• **The task**
Given the records below, pull every line with the word "surfaces" into the answer.

(Collected data)
☆ ☆ ☆ ☆

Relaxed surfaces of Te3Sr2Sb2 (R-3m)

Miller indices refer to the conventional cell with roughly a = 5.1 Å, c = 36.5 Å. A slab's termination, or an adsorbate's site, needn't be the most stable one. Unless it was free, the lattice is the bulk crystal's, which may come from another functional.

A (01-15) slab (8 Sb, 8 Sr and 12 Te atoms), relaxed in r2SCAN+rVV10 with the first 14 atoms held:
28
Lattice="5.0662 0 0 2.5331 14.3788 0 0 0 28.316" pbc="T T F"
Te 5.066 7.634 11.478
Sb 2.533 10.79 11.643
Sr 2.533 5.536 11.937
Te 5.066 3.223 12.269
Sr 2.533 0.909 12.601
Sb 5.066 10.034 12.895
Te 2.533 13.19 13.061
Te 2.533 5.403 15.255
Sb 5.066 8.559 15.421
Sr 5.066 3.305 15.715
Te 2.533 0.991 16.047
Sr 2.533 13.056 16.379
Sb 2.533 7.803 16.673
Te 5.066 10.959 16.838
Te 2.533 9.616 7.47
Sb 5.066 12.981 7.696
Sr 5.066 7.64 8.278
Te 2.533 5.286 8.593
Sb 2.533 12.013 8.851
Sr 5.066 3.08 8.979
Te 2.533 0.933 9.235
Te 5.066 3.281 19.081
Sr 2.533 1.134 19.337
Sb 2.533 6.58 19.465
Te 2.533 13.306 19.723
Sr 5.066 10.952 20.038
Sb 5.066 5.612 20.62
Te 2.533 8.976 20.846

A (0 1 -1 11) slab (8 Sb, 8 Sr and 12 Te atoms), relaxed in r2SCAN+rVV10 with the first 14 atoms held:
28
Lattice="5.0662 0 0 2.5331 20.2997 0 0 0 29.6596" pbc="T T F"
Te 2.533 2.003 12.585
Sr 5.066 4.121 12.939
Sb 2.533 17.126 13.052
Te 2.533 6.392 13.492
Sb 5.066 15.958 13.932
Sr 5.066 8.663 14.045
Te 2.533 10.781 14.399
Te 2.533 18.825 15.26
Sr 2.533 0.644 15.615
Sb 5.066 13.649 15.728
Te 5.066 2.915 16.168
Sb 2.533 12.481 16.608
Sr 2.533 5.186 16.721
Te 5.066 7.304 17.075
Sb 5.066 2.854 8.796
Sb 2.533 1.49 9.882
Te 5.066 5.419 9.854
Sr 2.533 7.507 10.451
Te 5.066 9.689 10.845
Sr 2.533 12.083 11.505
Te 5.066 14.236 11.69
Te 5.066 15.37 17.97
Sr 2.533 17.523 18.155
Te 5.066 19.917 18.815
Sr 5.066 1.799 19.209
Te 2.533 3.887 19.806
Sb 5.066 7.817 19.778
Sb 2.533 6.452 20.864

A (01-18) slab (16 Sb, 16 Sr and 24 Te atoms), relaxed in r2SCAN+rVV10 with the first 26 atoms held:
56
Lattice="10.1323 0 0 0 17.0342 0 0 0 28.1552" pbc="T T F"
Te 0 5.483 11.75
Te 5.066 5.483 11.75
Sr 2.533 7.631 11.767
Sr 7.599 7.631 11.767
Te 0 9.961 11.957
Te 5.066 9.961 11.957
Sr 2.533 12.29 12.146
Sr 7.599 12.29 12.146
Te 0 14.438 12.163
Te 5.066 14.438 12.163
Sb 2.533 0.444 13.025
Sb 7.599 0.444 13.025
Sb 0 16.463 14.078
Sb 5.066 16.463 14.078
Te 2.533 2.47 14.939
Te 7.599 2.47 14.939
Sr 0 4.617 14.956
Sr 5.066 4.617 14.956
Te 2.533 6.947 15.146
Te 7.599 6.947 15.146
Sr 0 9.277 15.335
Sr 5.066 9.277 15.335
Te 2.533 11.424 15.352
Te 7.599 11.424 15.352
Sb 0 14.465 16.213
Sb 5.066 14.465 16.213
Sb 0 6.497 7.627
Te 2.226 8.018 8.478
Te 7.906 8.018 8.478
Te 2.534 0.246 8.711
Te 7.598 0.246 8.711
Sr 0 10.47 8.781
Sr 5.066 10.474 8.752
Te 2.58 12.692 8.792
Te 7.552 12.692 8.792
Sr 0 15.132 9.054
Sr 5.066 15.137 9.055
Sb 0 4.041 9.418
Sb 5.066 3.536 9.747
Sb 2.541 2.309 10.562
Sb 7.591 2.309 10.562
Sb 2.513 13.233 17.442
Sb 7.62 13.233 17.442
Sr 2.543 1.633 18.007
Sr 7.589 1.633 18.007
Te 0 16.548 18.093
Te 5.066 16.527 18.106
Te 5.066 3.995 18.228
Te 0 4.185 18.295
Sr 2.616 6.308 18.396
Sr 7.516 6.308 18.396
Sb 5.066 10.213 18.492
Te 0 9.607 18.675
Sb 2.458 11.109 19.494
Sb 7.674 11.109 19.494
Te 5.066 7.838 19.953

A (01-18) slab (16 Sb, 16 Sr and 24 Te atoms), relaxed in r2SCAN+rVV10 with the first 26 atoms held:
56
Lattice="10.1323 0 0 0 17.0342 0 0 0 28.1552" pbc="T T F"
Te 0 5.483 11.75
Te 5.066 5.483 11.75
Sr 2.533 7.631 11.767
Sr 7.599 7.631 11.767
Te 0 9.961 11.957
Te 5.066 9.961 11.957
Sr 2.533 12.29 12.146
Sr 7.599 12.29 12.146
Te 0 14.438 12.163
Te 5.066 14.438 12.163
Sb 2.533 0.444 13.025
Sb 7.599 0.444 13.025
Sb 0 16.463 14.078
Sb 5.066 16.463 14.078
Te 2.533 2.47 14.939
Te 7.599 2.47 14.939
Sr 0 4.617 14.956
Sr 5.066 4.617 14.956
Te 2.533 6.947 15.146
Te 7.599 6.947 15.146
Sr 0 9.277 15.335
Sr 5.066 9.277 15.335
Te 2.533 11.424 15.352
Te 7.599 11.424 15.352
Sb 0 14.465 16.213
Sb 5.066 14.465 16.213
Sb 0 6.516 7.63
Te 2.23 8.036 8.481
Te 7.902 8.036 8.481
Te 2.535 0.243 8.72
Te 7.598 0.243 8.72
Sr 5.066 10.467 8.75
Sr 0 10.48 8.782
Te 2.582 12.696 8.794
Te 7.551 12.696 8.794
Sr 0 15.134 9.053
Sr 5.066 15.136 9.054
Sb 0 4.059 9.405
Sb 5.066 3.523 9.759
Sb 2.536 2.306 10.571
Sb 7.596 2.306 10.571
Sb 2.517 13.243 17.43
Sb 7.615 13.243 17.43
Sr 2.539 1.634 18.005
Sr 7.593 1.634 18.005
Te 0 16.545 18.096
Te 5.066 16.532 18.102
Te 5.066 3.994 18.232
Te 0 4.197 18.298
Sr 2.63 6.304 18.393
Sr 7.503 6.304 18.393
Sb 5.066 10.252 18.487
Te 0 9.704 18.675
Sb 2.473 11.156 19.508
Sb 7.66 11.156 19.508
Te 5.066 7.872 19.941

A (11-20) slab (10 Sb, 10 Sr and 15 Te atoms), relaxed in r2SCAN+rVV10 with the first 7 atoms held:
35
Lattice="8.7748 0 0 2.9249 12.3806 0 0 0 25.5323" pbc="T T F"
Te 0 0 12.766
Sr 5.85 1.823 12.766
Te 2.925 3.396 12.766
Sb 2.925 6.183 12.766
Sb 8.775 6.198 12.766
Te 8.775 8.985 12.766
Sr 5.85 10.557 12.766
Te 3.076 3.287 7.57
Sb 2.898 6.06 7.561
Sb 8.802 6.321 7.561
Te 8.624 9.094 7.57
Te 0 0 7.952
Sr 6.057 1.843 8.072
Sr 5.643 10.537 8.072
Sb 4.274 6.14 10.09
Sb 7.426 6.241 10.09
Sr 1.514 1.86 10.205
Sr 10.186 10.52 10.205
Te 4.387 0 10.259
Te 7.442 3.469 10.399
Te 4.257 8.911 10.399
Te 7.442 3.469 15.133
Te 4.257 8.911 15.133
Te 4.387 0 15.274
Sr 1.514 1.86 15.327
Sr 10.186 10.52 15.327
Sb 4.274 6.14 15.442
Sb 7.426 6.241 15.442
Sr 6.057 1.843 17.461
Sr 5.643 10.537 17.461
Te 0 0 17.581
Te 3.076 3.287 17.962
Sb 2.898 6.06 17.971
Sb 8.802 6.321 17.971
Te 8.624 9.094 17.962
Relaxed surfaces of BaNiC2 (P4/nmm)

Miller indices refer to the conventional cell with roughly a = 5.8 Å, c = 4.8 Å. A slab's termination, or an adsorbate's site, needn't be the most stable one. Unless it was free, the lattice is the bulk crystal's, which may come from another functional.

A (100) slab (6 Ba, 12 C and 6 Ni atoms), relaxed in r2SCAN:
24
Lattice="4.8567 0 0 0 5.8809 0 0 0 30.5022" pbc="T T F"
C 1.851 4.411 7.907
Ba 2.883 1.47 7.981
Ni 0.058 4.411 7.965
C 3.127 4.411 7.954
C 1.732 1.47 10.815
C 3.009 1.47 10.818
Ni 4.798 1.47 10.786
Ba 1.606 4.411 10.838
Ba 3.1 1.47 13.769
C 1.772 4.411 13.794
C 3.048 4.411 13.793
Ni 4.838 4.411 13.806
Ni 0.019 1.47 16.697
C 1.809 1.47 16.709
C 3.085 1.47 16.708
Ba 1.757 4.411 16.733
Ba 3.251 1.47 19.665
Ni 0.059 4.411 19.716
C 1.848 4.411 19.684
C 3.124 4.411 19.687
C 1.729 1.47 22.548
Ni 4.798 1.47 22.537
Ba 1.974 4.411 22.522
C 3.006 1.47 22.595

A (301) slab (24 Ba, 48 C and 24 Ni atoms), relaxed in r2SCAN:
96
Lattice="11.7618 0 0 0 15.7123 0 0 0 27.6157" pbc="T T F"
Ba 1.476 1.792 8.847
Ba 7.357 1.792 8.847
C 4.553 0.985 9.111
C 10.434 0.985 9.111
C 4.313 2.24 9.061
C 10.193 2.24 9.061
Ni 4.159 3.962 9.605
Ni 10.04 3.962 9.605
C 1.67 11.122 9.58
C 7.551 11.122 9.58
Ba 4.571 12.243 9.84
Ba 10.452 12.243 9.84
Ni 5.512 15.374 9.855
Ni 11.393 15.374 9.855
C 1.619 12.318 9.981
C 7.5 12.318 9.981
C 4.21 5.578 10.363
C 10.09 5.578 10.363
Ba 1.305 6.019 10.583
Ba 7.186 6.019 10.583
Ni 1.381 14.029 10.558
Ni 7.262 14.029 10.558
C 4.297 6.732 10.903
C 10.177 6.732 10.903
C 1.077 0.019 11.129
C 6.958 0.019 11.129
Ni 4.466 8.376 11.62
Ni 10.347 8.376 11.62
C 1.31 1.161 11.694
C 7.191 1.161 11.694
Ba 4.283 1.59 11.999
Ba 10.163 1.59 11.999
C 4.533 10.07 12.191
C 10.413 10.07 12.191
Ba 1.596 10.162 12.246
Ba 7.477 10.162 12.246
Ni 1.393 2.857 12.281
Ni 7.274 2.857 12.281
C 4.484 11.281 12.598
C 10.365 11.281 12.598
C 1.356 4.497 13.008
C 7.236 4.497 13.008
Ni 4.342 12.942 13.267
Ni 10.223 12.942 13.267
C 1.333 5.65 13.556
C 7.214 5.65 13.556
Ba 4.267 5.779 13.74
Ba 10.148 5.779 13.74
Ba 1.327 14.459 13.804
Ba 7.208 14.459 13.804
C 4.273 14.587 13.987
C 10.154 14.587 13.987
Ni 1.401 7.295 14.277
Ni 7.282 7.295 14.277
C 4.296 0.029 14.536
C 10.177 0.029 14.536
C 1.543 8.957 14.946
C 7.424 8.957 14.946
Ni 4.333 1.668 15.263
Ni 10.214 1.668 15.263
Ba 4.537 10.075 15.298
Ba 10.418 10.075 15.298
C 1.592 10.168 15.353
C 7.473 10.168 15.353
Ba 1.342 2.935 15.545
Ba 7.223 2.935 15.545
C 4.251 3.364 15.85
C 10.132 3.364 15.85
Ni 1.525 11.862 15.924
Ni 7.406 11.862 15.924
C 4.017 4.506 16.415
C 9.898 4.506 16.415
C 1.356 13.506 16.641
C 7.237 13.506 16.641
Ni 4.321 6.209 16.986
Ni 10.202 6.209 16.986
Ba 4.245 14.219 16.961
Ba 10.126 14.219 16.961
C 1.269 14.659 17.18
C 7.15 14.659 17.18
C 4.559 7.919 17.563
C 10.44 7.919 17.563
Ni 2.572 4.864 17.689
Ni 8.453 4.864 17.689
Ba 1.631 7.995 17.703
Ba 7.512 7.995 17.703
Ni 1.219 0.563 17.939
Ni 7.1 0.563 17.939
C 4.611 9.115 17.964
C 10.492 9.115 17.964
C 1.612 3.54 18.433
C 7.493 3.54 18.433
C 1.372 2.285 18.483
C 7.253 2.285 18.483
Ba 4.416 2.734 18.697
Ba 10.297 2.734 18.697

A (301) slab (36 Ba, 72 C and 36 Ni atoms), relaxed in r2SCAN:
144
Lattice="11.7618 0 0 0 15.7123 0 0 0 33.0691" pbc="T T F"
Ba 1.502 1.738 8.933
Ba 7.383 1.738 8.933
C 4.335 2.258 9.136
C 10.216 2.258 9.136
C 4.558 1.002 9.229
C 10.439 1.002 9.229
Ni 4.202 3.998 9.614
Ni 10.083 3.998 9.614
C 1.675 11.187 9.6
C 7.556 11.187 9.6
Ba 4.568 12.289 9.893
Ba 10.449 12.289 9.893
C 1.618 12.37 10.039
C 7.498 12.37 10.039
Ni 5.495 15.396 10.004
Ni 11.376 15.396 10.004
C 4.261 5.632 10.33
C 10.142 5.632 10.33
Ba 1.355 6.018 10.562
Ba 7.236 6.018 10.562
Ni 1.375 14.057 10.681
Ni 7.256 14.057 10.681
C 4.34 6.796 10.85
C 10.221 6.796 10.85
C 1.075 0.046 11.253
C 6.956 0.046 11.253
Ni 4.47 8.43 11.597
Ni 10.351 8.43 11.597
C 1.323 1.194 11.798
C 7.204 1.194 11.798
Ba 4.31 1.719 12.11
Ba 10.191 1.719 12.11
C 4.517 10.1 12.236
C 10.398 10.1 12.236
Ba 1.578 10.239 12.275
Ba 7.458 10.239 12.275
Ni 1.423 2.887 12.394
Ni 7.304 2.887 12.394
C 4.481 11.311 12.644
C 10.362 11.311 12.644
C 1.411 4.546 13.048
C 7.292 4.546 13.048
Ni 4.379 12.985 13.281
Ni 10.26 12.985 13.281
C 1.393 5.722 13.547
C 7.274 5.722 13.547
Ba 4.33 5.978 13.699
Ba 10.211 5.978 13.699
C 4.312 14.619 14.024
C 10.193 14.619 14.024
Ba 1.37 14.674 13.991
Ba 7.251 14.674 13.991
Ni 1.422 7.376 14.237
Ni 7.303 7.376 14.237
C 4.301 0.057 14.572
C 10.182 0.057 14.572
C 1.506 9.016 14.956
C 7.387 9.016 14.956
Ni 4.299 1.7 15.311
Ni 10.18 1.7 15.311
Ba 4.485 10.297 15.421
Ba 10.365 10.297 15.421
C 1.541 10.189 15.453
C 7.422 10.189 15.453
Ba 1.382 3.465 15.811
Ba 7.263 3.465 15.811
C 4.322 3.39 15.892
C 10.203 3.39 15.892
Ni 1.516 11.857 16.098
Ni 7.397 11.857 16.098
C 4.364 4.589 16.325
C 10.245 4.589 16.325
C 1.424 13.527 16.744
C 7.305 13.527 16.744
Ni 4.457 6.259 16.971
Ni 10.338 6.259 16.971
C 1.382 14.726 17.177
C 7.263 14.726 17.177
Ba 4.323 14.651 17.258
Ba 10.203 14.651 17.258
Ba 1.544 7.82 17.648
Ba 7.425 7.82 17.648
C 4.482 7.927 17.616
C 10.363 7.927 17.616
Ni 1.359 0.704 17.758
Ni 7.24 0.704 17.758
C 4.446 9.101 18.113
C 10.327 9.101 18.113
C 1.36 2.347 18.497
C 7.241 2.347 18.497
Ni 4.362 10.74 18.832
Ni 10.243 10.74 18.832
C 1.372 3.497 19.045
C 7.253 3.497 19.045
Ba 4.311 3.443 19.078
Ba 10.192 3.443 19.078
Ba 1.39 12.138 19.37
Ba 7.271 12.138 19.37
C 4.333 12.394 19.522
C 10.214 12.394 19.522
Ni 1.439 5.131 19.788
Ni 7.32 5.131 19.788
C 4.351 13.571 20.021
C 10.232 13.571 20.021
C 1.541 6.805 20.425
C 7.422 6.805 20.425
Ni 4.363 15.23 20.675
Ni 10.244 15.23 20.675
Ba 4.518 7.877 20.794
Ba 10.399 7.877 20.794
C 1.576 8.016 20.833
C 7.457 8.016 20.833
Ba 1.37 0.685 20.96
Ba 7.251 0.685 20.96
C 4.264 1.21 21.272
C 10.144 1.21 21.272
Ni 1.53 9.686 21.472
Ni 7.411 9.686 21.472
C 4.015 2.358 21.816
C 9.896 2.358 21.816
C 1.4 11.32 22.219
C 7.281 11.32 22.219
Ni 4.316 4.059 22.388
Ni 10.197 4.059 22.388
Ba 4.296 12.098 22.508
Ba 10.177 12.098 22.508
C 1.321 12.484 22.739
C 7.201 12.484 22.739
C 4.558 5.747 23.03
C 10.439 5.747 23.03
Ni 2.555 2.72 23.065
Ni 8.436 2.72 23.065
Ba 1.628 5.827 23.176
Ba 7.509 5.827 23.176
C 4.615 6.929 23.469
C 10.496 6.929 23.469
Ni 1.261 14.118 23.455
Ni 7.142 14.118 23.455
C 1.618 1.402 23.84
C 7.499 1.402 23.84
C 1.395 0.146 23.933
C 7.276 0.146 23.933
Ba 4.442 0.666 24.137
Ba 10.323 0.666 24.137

☆ ☆ ☆ ☆

• **Response to this task**
Relaxed surfaces of Te3Sr2Sb2 (R-3m)
Relaxed surfaces of BaNiC2 (P4/nmm)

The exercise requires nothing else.